Within the entries below, find the portion that opens with the line containing "Li -5.297 6.158 38.92" and closes with the line containing "Li -5.283 6.165 44.494". Retype that portion exactly and only.

**Entries supplied**

● ● ●

Relaxed structures: Fm-3m LiBr(100) on Pnnm FeAs2(101)

5 cells of LiBr(100) on 2 of FeAs2(101), with [031] along [1-1-1]; the film is strained by −1.8% and −2.2% in the plane and +1.6% along its normal. The learned potential PET-MAD placed the film on the substrate, for up to three pairs of terminations. DFT then relaxed up to 6 Å on each side of the interface, with the rest of the substrate held and the rest of the film rigid, and the same atoms of each slab alone.

The interface (72 As, 35 Br, 36 Fe and 35 Li atoms), relaxed in r2SCAN+rVV10:
178
Lattice="5.9521 5.9724 0 -5.9521 5.9724 0 0 0 53.76" pbc="T T F"
As 0.867 1.219 6.763
As -3.843 4.206 6.757
As 2.109 4.206 6.757
As 0.867 7.192 6.763
Fe 0.061 5.087 7.185
Fe -3.034 8.074 7.188
Fe 2.918 8.074 7.188
Fe 0.061 11.059 7.185
As -0.834 2.955 7.334
As -2.14 5.944 7.334
As 3.812 5.944 7.334
As -0.834 8.928 7.334
As 2.159 2.828 9.2
As -5.133 5.809 9.201
As 0.819 5.809 9.201
As 2.159 8.8 9.2
Fe -0.011 3.637 9.636
Fe -2.964 6.624 9.634
Fe 2.988 6.624 9.634
Fe -0.011 9.609 9.636
As -0.828 1.507 10.038
As -2.146 4.496 10.039
As 3.806 4.496 10.039
As -0.828 7.479 10.038
As 0.818 4.431 11.676
As -3.794 7.417 11.676
As 2.158 7.417 11.676
As 0.818 10.403 11.676
Fe 0 2.266 12.124
Fe -2.976 5.252 12.124
Fe 2.976 5.252 12.124
Fe 0 8.238 12.124
As -2.158 3.087 12.573
As -0.818 6.073 12.573
As 5.134 6.073 12.573
As -2.158 9.059 12.573
As 0.818 3.058 14.189
As -3.794 6.044 14.189
As 2.158 6.044 14.189
As 0.818 9.03 14.189
Fe 0 0.893 14.637
Fe -2.976 3.879 14.637
Fe 2.976 3.879 14.637
Fe 0 6.865 14.637
As -0.818 4.7 15.086
As -2.158 7.686 15.086
As 3.794 7.686 15.086
As -0.818 10.672 15.086
As 0.818 1.685 16.702
As -3.794 4.671 16.702
As 2.158 4.671 16.702
As 0.818 7.657 16.702
Fe 0 5.492 17.15
Fe -2.976 8.478 17.15
Fe 2.976 8.478 17.15
Fe 0 11.464 17.15
As -0.818 3.327 17.599
As -2.158 6.313 17.599
As 3.794 6.313 17.599
As -0.818 9.299 17.599
As 2.158 3.298 19.215
As -5.134 6.284 19.215
As 0.818 6.284 19.215
As 2.158 9.27 19.215
Fe 0 4.119 19.663
Fe -2.976 7.105 19.663
Fe 2.976 7.105 19.663
Fe 0 10.091 19.663
As -0.818 1.954 20.112
As -2.158 4.94 20.112
As 3.794 4.94 20.112
As -0.818 7.926 20.112
As 0.818 4.911 21.728
As -3.794 7.897 21.728
As 2.158 7.897 21.728
As 0.818 10.884 21.728
Fe 0 2.746 22.176
Fe -2.976 5.732 22.176
Fe 2.976 5.732 22.176
Fe 0 8.718 22.176
As -2.158 3.567 22.625
As -0.818 6.553 22.625
As 5.134 6.553 22.625
As -2.158 9.539 22.625
As 0.828 3.523 24.249
As 2.144 6.498 24.242
As -3.798 6.5 24.256
As 0.825 9.479 24.262
Fe 0.01 1.369 24.712
Fe -2.998 4.368 24.687
Fe 2.97 4.37 24.695
Fe 0.013 7.344 24.673
As -2.159 2.175 25.073
As -0.835 5.172 25.093
As 5.138 5.169 25.133
As -2.145 8.141 25.095
As 0.83 2.114 26.864
As 2.103 5.05 26.901
As -3.8 5.067 26.897
As 0.832 8.035 26.896
Fe -2.921 2.944 27.072
Fe -0.079 5.916 27.086
Fe -2.913 8.894 27.082
Fe 5.899 5.953 27.243
As 3.777 6.816 27.469
As -0.89 9.76 27.454
As -0.883 3.801 27.55
As -2.145 6.803 27.619
Br -5.398 6.187 29.813
Li 1.895 9.723 30.247
Li -2.863 7.419 30.439
Br 1.821 3.772 30.577
Br -0.473 8.597 30.644
Li -0.566 2.615 30.681
Li 4.203 4.965 30.72
Br 3.01 7.337 30.69
Br -1.804 4.99 30.785
Li 0.623 6.125 30.8
Li 1.844 3.767 33.321
Br -2.954 7.368 33.347
Li -0.525 8.556 33.335
Br -0.52 2.533 33.36
Li -1.775 4.968 33.391
Br 4.256 4.987 33.359
Br 0.645 6.154 33.427
Li 3.002 7.391 33.367
Br 1.817 9.768 33.437
Li -5.266 6.149 33.598
Li -0.535 2.575 36.155
Br 1.846 3.769 36.155
Br -1.725 4.964 36.155
Li 4.227 4.964 36.155
Br -5.297 6.158 36.155
Li 0.655 6.158 36.155
Li -2.916 7.353 36.155
Br 3.036 7.353 36.155
Br -0.535 8.547 36.155
Li 1.846 9.742 36.155
Br -0.535 2.575 38.92
Li 1.846 3.769 38.92
Li -1.725 4.964 38.92
Br 4.227 4.964 38.92
Li -5.297 6.158 38.92
Br 0.655 6.158 38.92
Br -2.916 7.353 38.92
Li 3.036 7.353 38.92
Li -0.535 8.547 38.92
Br 1.846 9.742 38.92
Li -0.535 2.575 41.685
Br 1.846 3.769 41.685
Br -1.725 4.964 41.685
Li 4.227 4.964 41.685
Br -5.297 6.158 41.685
Li 0.655 6.158 41.685
Li -2.916 7.353 41.685
Br 3.036 7.353 41.685
Br -0.535 8.547 41.685
Li 1.846 9.742 41.685
Br -0.529 2.574 44.4
Br 4.233 4.963 44.4
Br 0.662 6.157 44.4
Br -2.91 7.352 44.4
Br 1.852 9.741 44.4
Li 1.86 3.776 44.494
Li -1.712 4.971 44.494
Li -5.283 6.165 44.494
Li 3.05 7.36 44.494
Li -0.521 8.554 44.494
Li -0.538 2.578 46.973
Li 4.224 4.967 46.973
Li 0.652 6.161 46.973
Li -2.919 7.355 46.973
Li 1.843 9.744 46.973
Br 1.842 3.768 47.225
Br -1.73 4.962 47.225
Br -5.301 6.157 47.225
Br 3.032 7.351 47.225
Br -0.539 8.546 47.225

The strained slab of Fm-3m LiBr(100) alone (35 Br and 35 Li atoms), relaxed in r2SCAN+rVV10:
70
Lattice="5.9521 5.9724 0 -5.9521 5.9724 0 0 0 30.24" pbc="T T F"
Br 2.045 3.438 6.819
Br -1.526 4.631 6.817
Br -5.096 5.828 6.818
Br 3.237 7.02 6.817
Br -0.335 8.217 6.814
Li -0.332 2.246 7.071
Li 4.44 4.635 7.071
Li 0.869 5.83 7.068
Li -2.714 7.029 7.071
Li 2.058 9.414 7.069
Li 2.053 3.445 9.538
Li -1.521 4.641 9.529
Li -5.094 5.833 9.543
Li -0.328 8.223 9.528
Br -0.328 2.246 9.646
Br 4.437 4.635 9.645
Br 0.861 5.83 9.644
Br -2.708 7.024 9.646
Li 3.242 7.028 9.551
Br 2.051 9.411 9.644
Li -0.331 2.245 12.357
Br 2.05 3.44 12.357
Br -1.522 4.634 12.357
Li 4.43 4.634 12.357
Br -5.093 5.829 12.357
Li 0.859 5.829 12.357
Li -2.712 7.023 12.357
Br 3.24 7.023 12.357
Br -0.331 8.218 12.357
Li 2.05 9.412 12.357
Br -0.331 2.245 15.121
Li 2.05 3.44 15.121
Li -1.522 4.634 15.121
Br 4.43 4.634 15.121
Li -5.093 5.829 15.121
Br 0.859 5.829 15.121
Br -2.712 7.023 15.121
Li 3.24 7.023 15.121
Li -0.331 8.218 15.121
Br 2.05 9.412 15.121
Li -0.331 2.245 17.886
Br 2.05 3.44 17.886
Br -1.522 4.634 17.886
Li 4.43 4.634 17.886
Br -5.093 5.829 17.886
Li 0.859 5.829 17.886
Li -2.712 7.023 17.886
Br 3.24 7.023 17.886
Br -0.331 8.218 17.886
Li 2.05 9.412 17.886
Br -0.325 2.245 20.602
Br 4.437 4.633 20.602
Br 0.865 5.828 20.602
Br -2.706 7.022 20.602
Br 2.056 9.411 20.602
Li 2.063 3.447 20.696
Li -1.508 4.641 20.696
Li -5.079 5.836 20.696
Li 3.254 7.03 20.696
Li -0.318 8.225 20.696
Li -0.334 2.248 23.174
Li 4.427 4.637 23.174
Li 0.856 5.831 23.174
Li -2.715 7.026 23.174
Li 2.046 9.415 23.174
Br 2.045 3.438 23.426
Br -1.526 4.633 23.426
Br -5.097 5.827 23.426
Br 3.236 7.022 23.426
Br -0.336 8.216 23.426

● ● ●

**Result below**
Li -5.297 6.158 38.92
Br 0.655 6.158 38.92
Br -2.916 7.353 38.92
Li 3.036 7.353 38.92
Li -0.535 8.547 38.92
Br 1.846 9.742 38.92
Li -0.535 2.575 41.685
Br 1.846 3.769 41.685
Br -1.725 4.964 41.685
Li 4.227 4.964 41.685
Br -5.297 6.158 41.685
Li 0.655 6.158 41.685
Li -2.916 7.353 41.685
Br 3.036 7.353 41.685
Br -0.535 8.547 41.685
Li 1.846 9.742 41.685
Br -0.529 2.574 44.4
Br 4.233 4.963 44.4
Br 0.662 6.157 44.4
Br -2.91 7.352 44.4
Br 1.852 9.741 44.4
Li 1.86 3.776 44.494
Li -1.712 4.971 44.494
Li -5.283 6.165 44.494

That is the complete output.